* Requirement:
Pick out every line in the data below that holds "exist".

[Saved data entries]
==========
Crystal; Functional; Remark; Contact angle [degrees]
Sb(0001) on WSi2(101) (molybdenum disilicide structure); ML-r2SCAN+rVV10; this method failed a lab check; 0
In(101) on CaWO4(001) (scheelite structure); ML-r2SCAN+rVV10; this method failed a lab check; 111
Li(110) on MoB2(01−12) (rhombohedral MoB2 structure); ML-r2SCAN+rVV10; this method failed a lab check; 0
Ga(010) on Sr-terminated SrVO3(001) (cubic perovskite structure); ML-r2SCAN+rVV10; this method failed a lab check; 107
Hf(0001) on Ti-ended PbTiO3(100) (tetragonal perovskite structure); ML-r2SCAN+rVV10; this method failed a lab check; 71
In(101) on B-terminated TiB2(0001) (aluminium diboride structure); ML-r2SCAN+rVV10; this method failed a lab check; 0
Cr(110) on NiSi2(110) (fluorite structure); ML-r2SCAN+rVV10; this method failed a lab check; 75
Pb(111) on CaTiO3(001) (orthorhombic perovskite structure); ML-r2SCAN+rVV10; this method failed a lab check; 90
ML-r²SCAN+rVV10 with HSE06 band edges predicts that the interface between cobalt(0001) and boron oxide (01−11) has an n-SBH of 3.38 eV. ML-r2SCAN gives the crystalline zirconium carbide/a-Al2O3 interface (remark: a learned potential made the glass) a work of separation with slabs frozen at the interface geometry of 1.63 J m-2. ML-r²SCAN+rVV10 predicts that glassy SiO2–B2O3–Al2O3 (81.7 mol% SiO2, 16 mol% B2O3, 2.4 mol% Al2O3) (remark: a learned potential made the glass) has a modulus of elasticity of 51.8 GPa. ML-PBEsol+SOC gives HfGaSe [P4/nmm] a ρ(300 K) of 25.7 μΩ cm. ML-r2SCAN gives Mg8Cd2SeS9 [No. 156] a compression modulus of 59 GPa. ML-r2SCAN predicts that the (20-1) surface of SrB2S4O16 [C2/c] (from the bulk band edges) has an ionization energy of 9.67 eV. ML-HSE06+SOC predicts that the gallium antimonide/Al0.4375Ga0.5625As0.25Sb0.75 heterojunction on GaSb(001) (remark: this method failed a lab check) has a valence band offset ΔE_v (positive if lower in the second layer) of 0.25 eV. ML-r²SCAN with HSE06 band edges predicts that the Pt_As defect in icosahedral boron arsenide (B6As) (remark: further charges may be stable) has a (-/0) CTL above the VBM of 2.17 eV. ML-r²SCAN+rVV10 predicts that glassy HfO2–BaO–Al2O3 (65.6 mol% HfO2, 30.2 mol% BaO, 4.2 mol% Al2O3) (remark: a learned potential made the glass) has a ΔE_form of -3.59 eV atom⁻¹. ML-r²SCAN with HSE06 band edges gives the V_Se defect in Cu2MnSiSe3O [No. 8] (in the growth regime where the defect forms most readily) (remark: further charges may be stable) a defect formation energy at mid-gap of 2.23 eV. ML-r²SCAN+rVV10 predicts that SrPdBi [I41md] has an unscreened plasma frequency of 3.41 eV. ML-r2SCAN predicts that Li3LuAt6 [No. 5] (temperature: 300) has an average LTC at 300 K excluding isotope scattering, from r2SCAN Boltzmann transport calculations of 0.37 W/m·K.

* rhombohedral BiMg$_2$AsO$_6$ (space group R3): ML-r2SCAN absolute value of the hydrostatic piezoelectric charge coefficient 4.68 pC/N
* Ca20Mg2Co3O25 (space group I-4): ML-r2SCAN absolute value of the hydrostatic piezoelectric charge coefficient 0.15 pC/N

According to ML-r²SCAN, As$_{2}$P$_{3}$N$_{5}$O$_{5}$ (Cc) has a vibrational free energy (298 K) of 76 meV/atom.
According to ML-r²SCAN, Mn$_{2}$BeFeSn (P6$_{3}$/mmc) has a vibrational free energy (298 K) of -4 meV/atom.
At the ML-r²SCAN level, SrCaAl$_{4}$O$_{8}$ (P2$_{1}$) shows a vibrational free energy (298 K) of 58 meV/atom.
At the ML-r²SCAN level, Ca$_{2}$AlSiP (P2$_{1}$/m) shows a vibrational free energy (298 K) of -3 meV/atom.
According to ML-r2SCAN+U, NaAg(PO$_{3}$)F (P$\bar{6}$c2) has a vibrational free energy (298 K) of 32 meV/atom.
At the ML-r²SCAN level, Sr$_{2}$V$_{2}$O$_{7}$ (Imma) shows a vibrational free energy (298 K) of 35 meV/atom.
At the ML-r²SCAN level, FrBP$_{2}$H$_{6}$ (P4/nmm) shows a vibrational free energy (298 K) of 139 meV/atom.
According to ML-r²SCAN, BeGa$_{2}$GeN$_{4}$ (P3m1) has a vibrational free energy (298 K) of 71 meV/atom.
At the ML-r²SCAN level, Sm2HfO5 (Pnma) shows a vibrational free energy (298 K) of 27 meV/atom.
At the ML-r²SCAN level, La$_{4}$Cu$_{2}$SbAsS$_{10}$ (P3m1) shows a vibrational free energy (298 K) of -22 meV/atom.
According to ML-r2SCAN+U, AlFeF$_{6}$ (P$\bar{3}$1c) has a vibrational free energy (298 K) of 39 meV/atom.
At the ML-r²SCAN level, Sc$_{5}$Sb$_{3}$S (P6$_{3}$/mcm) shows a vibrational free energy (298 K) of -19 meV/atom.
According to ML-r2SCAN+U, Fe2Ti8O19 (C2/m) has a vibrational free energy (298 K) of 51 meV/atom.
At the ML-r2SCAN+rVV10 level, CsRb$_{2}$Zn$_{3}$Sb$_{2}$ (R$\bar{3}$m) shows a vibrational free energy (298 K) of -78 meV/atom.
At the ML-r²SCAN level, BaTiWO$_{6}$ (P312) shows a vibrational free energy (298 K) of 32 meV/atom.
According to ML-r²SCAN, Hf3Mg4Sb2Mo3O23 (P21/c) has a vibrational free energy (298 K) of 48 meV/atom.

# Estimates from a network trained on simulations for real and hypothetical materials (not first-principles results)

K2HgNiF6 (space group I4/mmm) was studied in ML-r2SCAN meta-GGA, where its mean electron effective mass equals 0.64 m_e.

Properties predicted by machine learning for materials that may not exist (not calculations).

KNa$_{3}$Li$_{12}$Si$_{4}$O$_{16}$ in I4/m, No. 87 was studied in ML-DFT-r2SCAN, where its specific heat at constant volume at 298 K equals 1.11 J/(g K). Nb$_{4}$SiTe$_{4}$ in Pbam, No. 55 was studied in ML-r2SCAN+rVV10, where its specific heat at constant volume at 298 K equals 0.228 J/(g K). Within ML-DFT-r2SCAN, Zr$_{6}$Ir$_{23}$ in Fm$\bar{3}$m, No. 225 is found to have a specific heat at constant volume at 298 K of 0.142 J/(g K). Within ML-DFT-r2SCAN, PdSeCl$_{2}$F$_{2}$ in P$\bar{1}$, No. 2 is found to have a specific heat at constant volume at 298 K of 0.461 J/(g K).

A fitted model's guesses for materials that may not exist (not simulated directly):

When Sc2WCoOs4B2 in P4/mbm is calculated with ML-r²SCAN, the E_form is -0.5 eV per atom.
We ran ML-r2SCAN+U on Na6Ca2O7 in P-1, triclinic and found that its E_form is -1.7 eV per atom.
==========
* Solution:
Properties predicted by machine learning for materials that may not exist (not calculations).
A fitted model's guesses for materials that may not exist (not simulated directly):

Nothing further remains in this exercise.